WHAT TO WORK ON: Among the records that follow, find the line with "- α-Al2O3, Fe" and the line with "- wurtzite AlN". Set down those lines and all lines between them exactly, without adding anything.
================================
Machine-learning estimates, not calculations

* 4H-SiC, carbon substituting for silicon paired with substitutional palladium on the carbon sublattice: ML-HSE06 binding energy at E_F = mid-gap 2.28 eV
* wurtzite ZnO, Ga on the Zn site paired with an extra, interstitial Li atom: ML-predicted HSE06 neutral complex dissociation energy -0.56 eV
* monoclinic HfO2, vacancy of Hf next to interstitial N: surrogate HSE06 energy gain upon v_Hf(-4) + N_i(+1) → v_Hf–N_i(-3) 3.41 eV
* wurtzite GaN (space group P63mc), niobium in place of one gallium atom beside substitutional potassium on the gallium sublattice: ML-predicted HSE06 binding energy evaluated at the valence band's top 0.29 eV
* SiGe, ordered as zinc blende (the real alloy is random), C atom at an interstitial site [-1]: ML-estimated r2SCAN diffusion barrier 0.65 eV
* tungstenite (WS2) (space group P63/mmc), tin atom occupying a tungsten site beside germanium in place of one tungsten atom: ML-HSE06 (remark: shallow levels aren't counted) -1/-2 ionization level above the VBM 0.52 eV
* α-Al2O3 (space group R-3c), C_O-O_i pair: ML-HSE06 binding energy (positive if they attract) (C_O(+2) + O_i(0) → C_O–O_i(+2)) 3.93 eV
* anatase TiO2, copper interstitial beside an oxygen vacancy: ML-predicted HSE06 binding energy (positive if they attract) (v_O(+2) + Cu_i(+1) + 2 e⁻ → v_O–Cu_i(+1)) 0.18 eV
Surrogate-model predictions

crystal & space group & case & theory & result \\
\hline
alpha-SnO & P4/nmm & In on Sn's site next to P on O's site & ML-HSE06 hybrid DFT & E$_{bind}$ (In$_\text{Sn}^{-}$ + P$_\text{O}^{-}$ + 2 h⁺ ⇌ (In$_\text{Sn}$-P$_\text{O}$)$^{0}$, energy released on pairing) 0.49 eV \\
β-gallium oxide & - & (Cu$_\text{Ga}$–Co$_\text{i}$) defect complex & estimated HSE06 hybrid DFT & E$_{bind}$ (Cu$_\text{Ga}^{-}$ + Co$_\text{i}^{2+}$ ⇌ (Cu$_\text{Ga}$-Co$_\text{i}$)$^{+}$, energy released on pairing) 1.6 eV \\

About these data: all values are estimated by a machine-learned model of the named method and are neither calculated nor measured. Some random noise has been added.

Applied to N occupying one Si site sitting between the HfRu film and the Si(110) surface (remark: an idealized interface), ML-r2SCAN gives the interface segregation energy (referenced to the dopant inside the semiconductor, negative if the best interface site attracts it) as -3.3 eV.
Question: For zinc-blende AlAs with the Cu_i defect sitting right next to Si substituting for As, what is the binding energy (neutral pair relative to its separate neutral parts, positive if bound) in ML-HSE06? Answer: 2.41 eV.
Going by ML-HSE06, the pairwise binding energy for SiGe with Br occupying one Ge site sitting right next to Mg substituting for Si (remark: all defects neutral) should be 2.5 eV.
If ML-r2SCAN is used for the Nb_i defect at the plane of contact between Nb3Ge (A15) and Si(001) (remark: an idealized interface), the resulting minimum segregation energy (interface minus semiconductor interior, at the most favourable site) is -2.3 eV.
With the ML-r2SCAN functional, the relaxed interfacial work of separation for an overlayer of Ru(0001) on TaB(111) (CrB structure) with 0.40 ML of Cl at the buried interface (remark: not checked against measurements) works out to about 0.2 J/m².
For the O_i defect held at the dopant-decorated vacancy Sn3V in Si (Fd-3m) (remark: all defects neutral), ML-HSE06 gives the interstitial trapping energy as 1.4 eV.
We consider interstitial F at the boundary between Si(111) and a film of Gd5Si3 (remark: an idealized interface), for which the ML-r2SCAN segregation energy (minimum dopant energy over interface sites minus its energy within the semiconductor) is -4.00 eV.
For the O interstitial at the boundary between Si(111) and a film of Hf5Ge3 (remark: an idealized interface), ML-r2SCAN gives the dopant segregation energy (best interface site relative to the semiconductor interior, negative if the interface is preferred) as about -1.53 eV.
The segregation energy (negative when the best interface site is more stable than a site inside the semiconductor) that ML-r2SCAN assigns to an interstitial Cr atom at the BaGe/Si(001) interface (remark: an idealized interface) is about -1.5 eV.
Turning to substitutional Se on the C site and one N atom in place of a host C atom on neighbouring sites in 4H-SiC, the ML-HSE06 pair dissociation energy (energy needed to split the neutral pair into isolated neutral defects) amounts to about 1.3 eV.

Surrogate-model predictions

Calculations on titanium at a hafnium site next to substitutional tungsten on the hafnium sublattice in polar orthorhombic HfO2 with surrogate HSE06 (remark: shallow levels aren't counted) yield a transition level above valence band (-1/-2) of 4.9 eV.
With surrogate HSE06, we obtain for a complex of Sc in place of one Si atom and Zn replacing a C atom in 4H-SiC (remark: shallow levels aren't counted) a -1/-2 ionization level above the VBM of 2.02 eV.
Calculations on interstitial Be with an extra Be atom between lattice sites as its nearest neighbour in wurtzite GaN with ML-estimated HSE06 (remark: shallow levels aren't counted) yield a transition level above valence band (+2/+1) of 3.04 eV.
With ML-estimated HSE06, we obtain for a complex of silicon replacing a zirconium atom and a copper interstitial in monoclinic ZrO2 (remark: shallow levels aren't counted) a thermodynamic +3/+2 level above the valence band of 0.53 eV.
Calculations on Ge at an Al site paired with Re in place of one Al atom in α-Al2O3 (R-3c) with surrogate HSE06 (remark: shallow levels aren't counted) yield a +3/+2 thermodynamic level (from VBM) of 2.49 eV.
With ML-predicted HSE06, we obtain for the Ga_N substitutional defect immediately neighbouring Al substituting for Si in beta-Si3N4 (P63/m) (remark: shallow levels aren't counted) a ε(+1/0) above the valence band maximum of 1.86 eV.
With ML-HSE06, we obtain for N on B's site next to Sn on B's site in bulk hexagonal BN (remark: shallow levels aren't counted) a location of ε(+1/0) above the valence band edge of 3.2 eV.
With ML-estimated HSE06, we obtain for the B_Zn-Ga_Se complex in zinc-blende ZnSe (F-43m) (remark: shallow levels aren't counted) a transition level above valence band (+2/+1) of 0.26 eV.
With ML-HSE06, we obtain for a La atom occupying a Hf site paired with a Cu interstitial in HfZrO4 (Pc) (an ordered alloy) (remark: shallow levels aren't counted) a ε(+1/0) above the valence band maximum of 2.47 eV.
Calculations on arsenic replacing a lanthanum atom next to a manganese atom at an interstitial site in hexagonal La2O3 (P-3m1) with ML-estimated HSE06 (remark: shallow levels aren't counted) yield a -4/-5 level relative to the VBM of 5.03 eV.
Calculations on Sc on Ge's site next to interstitial C in alpha-quartz GeO2 (P3121) with ML-predicted HSE06 (remark: shallow levels aren't counted) yield a ε(+2/+1) − E_V of 0.54 eV.
With ML-HSE06, we obtain for a Mg_Ga substitution paired with an extra, interstitial copper atom in β-Ga2O3 (remark: shallow levels aren't counted) a ε(+2/+1) above the valence band maximum of 0.27 eV.
With surrogate HSE06, we obtain for Ti on the In sublattice with I on the O sublattice as its nearest neighbour in bixbyite In2O3 (remark: shallow levels aren't counted) an energy of the +4/+2 transition above the valence band top of 0.38 eV.
With ML-predicted HSE06, we obtain for Re at a site normally held by W and the Sn-on-W substitution on neighbouring sites in 2H-WSe2 (P63/mmc) (remark: shallow levels aren't counted) a transition level above valence band (0/-1) of 0.31 eV.
With ML-estimated HSE06, we obtain for the F_O-Sc_Si complex in HfSiO4 (I41/amd) (remark: shallow levels aren't counted) a position of the 0/-2 level above the VBM of 6.07 eV.
Calculations on the 1NN complex of Ba on the Mg sublattice with a single Zn atom replacing Mg in MgO (Fm-3m) with ML-estimated HSE06 (remark: shallow levels aren't counted) yield a thermodynamic charge transition level (+2/+1) from the valence band of 0.24 eV.
Calculations on Sc substituting for O paired with the Ga_Sc substitutional defect at nearest-neighbour distance in bixbyite Sc2O3 with surrogate HSE06 (remark: shallow levels aren't counted) yield a 0/-1 charge-state transition energy above the VBM of 4.29 eV.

Machine-learning estimates, not calculations

WSe2, interstitial Br [+1], bulk 2H / ML-r2SCAN / rate-limiting migration barrier 0.88 eV
diamond-cubic Ge (Fd-3m), C on the Ge sublattice in the first coordination shell of one O atom in place of a host Ge atom / ML-estimated HSE06 / charge-conserving binding energy for C_Ge(0) + O_Ge(+1) → C_Ge–O_Ge(+1) 0.79 eV
zinc-blende SiC, nearest-neighbour configuration of N substituting for C and K substituting for C / ML-HSE06 / binding energy when E_F lies at the valence band's top -0.63 eV
zinc-blende SiGe, complex of the vanadium interstitial and a H atom occupying a Si lattice site, modeled as an ordered alloy / ML-hybrid DFT (HSE06) / pairing energy for E_F at the CBM (positive = bound) 1.77 eV
cubic ZnS, V_Zn defect as a nearest neighbour of Ge at a site normally held by Zn / surrogate HSE06 / pair binding energy (Ge_Zn(+2) + v_Zn(0) → Ge_Zn–v_Zn(+2)) 0.56 eV
diamond cubic Si (Fd-3m), O on Si's site next to interstitial Be / surrogate HSE06 (remark: shallow levels aren't counted) / 0/-1 level, VBM-referenced 1.11 eV
wurtzite AlN (P63mc), one O atom in an interstitial position immediately neighbouring a single S atom replacing N / estimated HSE06 / equilibrium binding energy at the valence band's top -0.27 eV
monoclinic ZrO2, Mo_Zr-V_O pair / ML-estimated HSE06 (remark: shallow levels aren't counted) / transition level below conduction band (-2/-3) 0.17 eV
bixbyite In2O3, single Be interstitial immediately neighbouring Cl on the O sublattice / ML-estimated HSE06 / binding energy at E_F = mid-gap -0.74 eV
cubic Y2O3 (Ia-3), interstitial O adjacent to substitutional Nb on the Y site / ML-estimated HSE06 / binding energy of the complex formed via Nb_Y(+1) + O_i(-2) → Nb_Y–O_i(-1) 0.92 eV
wurtzite BeO (P63mc), As in place of one O atom next to the O vacancy / ML-predicted HSE06 (remark: shallow levels aren't counted) / +3/+2 charge-state transition energy above the VBM 1.3 eV
monoclinic HfO2, La on Hf's site next to interstitial F / estimated HSE06 / defect-pair binding energy for La_Hf(0) + F_i(0) → La_Hf–F_i(0) 1.79 eV
zinc-blende CdTe (F-43m), As on the Te sublattice as a nearest neighbour of C on the Te sublattice / ML-estimated HSE06 / charge-conserving binding energy for As_Te(+1) + C_Te(0) → As_Te–C_Te(+1) 0.83 eV
β-Ga2O3 (C2/m), Mg on Ga's site next to Mo on Ga's site / estimated HSE06 / binding energy (positive if they attract) (Mg_Ga(-1) + Mo_Ga(+2) → Mg_Ga–Mo_Ga(+1)) 0.87 eV
Hf0.5Zr0.5O2 in hafnia's polar orthorhombic form, with Hf and Zr in alternate (001) planes, Sb_Hf-Ti_Hf pair / ML-predicted HSE06 / fixed-charge binding energy (q = -3) -0.07 eV
hafnium(IV) silicate (No. 141), complex formed by a N-on-O substitution and an interstitial vanadium atom / surrogate HSE / complex binding energy for N_{O}^+ + vanadium_{i}^3+ ⇌ (N_{O}–vanadium_{i})^4+ (positive means attraction) -0.26 eV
Machine-learning estimates, not calculations

- monoclinic HfO2, Ta replacing a Hf atom beside substitutional Be on the Hf sublattice: estimated HSE06 (remark: shallow levels aren't counted) E(+1/-1) − E_VBM 1.18 eV
- α-Al2O3, Fe substituting for Al paired with an Y atom occupying an Al site: ML-estimated HSE06 energy lowering upon pairing, Fe_Al(+2) + Y_Al(0) → Fe_Al–Y_Al(+2) 0.27 eV
- bixbyite In2O3, Ge_In-S_O pair: estimated HSE06 pair binding energy at total charge +3 -0.08 eV
- bulk hexagonal BN, Sb substituting for B next to a F atom at an interstitial site: surrogate HSE06 (remark: shallow levels aren't counted) transition level above valence band (+1/0) 3.46 eV
- wurtzite AlN (P63mc), N_Al substitutional defect next to a single Fe interstitial: ML-predicted HSE06 (remark: shallow levels aren't counted) transition level above valence band (+2/+1) 1.35 eV
- zinc-blende GaAs (F-43m), Te substituting for As paired with a Zr_Ga substitution: surrogate HSE06 binding energy of the pair in charge state +2 -0.34 eV
- InGaZnO4 (P2/m), Zn on Ga's site next to interstitial Mn, an ordered alloy: ML-predicted HSE06 binding energy (Fermi level at the conduction band's bottom) 0.53 eV
- 3C-SiC (F-43m), Ga on the C sublattice as a nearest neighbour of substitutional As on the C site: ML-HSE06 pair binding energy at total charge +1 0.14 eV
- monoclinic ZrO2, Te substituting for O in the first coordination shell of Ge occupying one Zr site: ML-estimated HSE06 (remark: shallow levels aren't counted) energy of the 0/-2 transition above the valence band top 4.05 eV
- monoclinic Ga2O3, Ge_Ga-Ga_i pair: surrogate HSE06 energy released by the reaction Ge_Ga(+1) + Ga_i(+1) → Ge_Ga–Ga_i(+2) -0.15 eV
- ZnTe (F-43m), Y(i) with charge +1, zinc-blende: ML-HSE06 migration enthalpy 1.33 eV
- zinc-blende CdTe, Nb_Cd + V_Cd complex with charge +1: ML-estimated HSE06 migration barrier 1.57 eV
- Si-I, Bi on Si's site next to interstitial Mn: ML-predicted HSE06 binding energy (positive if they attract) (Bi_Si(+1) + Mn_i(+1) → Bi_Si–Mn_i(+2)) -0.16 eV
- rutile TiO2, B_Ti-S_O complex: surrogate HSE06 (remark: shallow levels aren't counted) transition level for +5/+3 relative to the VBM 1.3 eV
- wurtzite ZnO (P63mc), rhenium in place of one zinc atom beside copper substituting for zinc: ML-HSE06 (remark: shallow levels aren't counted) +3/+2 charge-state transition energy above the VBM 1.05 eV
- β-Si3N4 (P63/m), S_N-Y_Si pair: ML-predicted HSE06 pair binding energy at total charge -2 -0.07 eV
================================
RESPONSE TO THE TASK:
- α-Al2O3, Fe substituting for Al paired with an Y atom occupying an Al site: ML-estimated HSE06 energy lowering upon pairing, Fe_Al(+2) + Y_Al(0) → Fe_Al–Y_Al(+2) 0.27 eV
- bixbyite In2O3, Ge_In-S_O pair: estimated HSE06 pair binding energy at total charge +3 -0.08 eV
- bulk hexagonal BN, Sb substituting for B next to a F atom at an interstitial site: surrogate HSE06 (remark: shallow levels aren't counted) transition level above valence band (+1/0) 3.46 eV
- wurtzite AlN (P63mc), N_Al substitutional defect next to a single Fe interstitial: ML-predicted HSE06 (remark: shallow levels aren't counted) transition level above valence band (+2/+1) 1.35 eV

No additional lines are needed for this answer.